Which lines of the entries below run from the one holding "CaAl6V4O20 (#2), Ca-site" to the one holding "Na2LiScAs2 (Cmce), As", inclusive? Set down exactly those lines and no others.

**Exercise input**.
+ + + + +
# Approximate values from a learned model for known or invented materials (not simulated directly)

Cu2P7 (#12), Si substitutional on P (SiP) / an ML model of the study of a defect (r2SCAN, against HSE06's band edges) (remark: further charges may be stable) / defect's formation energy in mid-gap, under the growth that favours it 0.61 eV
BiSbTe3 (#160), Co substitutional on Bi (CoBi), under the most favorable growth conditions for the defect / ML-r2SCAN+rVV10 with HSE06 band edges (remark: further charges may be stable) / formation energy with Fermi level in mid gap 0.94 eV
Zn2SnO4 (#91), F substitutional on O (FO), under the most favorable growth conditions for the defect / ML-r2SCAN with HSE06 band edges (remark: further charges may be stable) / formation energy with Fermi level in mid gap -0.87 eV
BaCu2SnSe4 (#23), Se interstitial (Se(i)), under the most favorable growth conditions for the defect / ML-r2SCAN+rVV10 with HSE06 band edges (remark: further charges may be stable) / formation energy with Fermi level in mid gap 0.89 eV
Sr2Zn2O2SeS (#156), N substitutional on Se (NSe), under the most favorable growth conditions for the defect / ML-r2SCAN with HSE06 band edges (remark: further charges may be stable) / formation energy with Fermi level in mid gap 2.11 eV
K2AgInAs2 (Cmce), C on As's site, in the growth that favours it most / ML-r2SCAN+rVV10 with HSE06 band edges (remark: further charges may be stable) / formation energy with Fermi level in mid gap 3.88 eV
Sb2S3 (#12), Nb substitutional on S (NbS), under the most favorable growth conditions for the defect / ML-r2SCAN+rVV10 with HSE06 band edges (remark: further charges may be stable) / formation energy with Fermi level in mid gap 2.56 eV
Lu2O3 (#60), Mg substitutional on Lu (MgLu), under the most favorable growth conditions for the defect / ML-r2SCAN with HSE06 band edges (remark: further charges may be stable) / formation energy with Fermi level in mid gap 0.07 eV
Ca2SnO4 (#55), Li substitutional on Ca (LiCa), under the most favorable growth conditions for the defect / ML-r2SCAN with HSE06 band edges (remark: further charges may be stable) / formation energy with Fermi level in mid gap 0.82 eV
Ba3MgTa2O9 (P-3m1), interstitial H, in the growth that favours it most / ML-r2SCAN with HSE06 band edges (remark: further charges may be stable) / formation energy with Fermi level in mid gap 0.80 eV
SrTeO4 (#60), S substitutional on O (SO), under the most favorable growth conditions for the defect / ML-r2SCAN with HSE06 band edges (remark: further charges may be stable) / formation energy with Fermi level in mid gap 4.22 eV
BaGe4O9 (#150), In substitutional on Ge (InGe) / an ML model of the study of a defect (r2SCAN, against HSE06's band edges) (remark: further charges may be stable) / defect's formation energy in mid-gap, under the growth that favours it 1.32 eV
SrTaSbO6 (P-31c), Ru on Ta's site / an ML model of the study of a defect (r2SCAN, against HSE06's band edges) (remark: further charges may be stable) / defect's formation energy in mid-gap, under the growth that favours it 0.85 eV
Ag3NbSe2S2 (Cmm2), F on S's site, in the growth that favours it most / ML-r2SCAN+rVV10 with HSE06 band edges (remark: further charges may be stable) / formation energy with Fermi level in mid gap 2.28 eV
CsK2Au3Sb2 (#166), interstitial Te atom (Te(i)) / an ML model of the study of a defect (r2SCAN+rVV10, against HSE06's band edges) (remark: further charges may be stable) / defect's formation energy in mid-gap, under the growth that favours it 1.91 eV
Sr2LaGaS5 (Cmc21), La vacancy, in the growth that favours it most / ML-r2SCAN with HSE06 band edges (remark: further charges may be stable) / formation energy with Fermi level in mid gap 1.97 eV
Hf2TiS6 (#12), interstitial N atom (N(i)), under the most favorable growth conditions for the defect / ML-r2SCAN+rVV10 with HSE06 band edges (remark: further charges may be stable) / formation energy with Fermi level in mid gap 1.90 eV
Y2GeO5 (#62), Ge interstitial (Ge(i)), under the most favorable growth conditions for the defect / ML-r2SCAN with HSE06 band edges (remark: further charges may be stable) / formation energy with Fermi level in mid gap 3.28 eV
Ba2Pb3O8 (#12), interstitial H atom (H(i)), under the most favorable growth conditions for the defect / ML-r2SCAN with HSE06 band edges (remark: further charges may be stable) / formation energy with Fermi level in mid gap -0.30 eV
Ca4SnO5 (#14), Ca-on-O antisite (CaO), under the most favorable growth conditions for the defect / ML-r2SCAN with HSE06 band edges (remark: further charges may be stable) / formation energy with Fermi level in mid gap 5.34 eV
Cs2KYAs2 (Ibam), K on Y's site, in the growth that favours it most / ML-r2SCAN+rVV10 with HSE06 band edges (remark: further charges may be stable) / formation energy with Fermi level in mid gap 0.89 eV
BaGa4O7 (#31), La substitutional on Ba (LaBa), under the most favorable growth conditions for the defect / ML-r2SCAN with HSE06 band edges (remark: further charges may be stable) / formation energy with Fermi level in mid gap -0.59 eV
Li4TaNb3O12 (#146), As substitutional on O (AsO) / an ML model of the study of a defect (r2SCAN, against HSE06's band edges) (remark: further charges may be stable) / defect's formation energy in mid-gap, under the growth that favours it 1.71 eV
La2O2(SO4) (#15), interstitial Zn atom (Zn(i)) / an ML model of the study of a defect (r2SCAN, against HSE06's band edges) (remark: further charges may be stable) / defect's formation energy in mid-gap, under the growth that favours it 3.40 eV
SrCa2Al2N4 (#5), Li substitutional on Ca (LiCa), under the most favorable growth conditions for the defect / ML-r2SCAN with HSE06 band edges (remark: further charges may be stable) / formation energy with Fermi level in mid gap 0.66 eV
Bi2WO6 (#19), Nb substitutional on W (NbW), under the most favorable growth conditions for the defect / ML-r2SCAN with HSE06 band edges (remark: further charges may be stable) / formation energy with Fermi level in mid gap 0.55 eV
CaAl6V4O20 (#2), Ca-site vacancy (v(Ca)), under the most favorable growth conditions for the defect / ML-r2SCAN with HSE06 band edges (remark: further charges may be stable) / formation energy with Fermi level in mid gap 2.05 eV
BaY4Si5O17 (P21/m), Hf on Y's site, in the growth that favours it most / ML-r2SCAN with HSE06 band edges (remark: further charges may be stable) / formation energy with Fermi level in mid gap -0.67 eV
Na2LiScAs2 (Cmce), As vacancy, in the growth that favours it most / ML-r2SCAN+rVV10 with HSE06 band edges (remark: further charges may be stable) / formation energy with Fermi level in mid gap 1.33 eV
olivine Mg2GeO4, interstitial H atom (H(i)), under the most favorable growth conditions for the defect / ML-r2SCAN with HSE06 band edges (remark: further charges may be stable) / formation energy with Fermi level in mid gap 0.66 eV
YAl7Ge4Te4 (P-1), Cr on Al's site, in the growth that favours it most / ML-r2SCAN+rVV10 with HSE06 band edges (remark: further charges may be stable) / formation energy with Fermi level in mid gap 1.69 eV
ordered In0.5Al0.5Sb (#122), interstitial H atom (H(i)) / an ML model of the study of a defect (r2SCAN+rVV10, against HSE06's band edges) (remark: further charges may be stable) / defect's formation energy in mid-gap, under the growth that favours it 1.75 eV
+ + + + +
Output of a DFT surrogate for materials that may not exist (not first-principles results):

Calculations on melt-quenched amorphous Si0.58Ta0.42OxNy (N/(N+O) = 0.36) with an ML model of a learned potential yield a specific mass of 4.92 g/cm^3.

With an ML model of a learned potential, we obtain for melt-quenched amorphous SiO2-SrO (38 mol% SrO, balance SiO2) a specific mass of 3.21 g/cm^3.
+ + + + +
**Expected answer**.
CaAl6V4O20 (#2), Ca-site vacancy (v(Ca)), under the most favorable growth conditions for the defect / ML-r2SCAN with HSE06 band edges (remark: further charges may be stable) / formation energy with Fermi level in mid gap 2.05 eV
BaY4Si5O17 (P21/m), Hf on Y's site, in the growth that favours it most / ML-r2SCAN with HSE06 band edges (remark: further charges may be stable) / formation energy with Fermi level in mid gap -0.67 eV
Na2LiScAs2 (Cmce), As vacancy, in the growth that favours it most / ML-r2SCAN+rVV10 with HSE06 band edges (remark: further charges may be stable) / formation energy with Fermi level in mid gap 1.33 eV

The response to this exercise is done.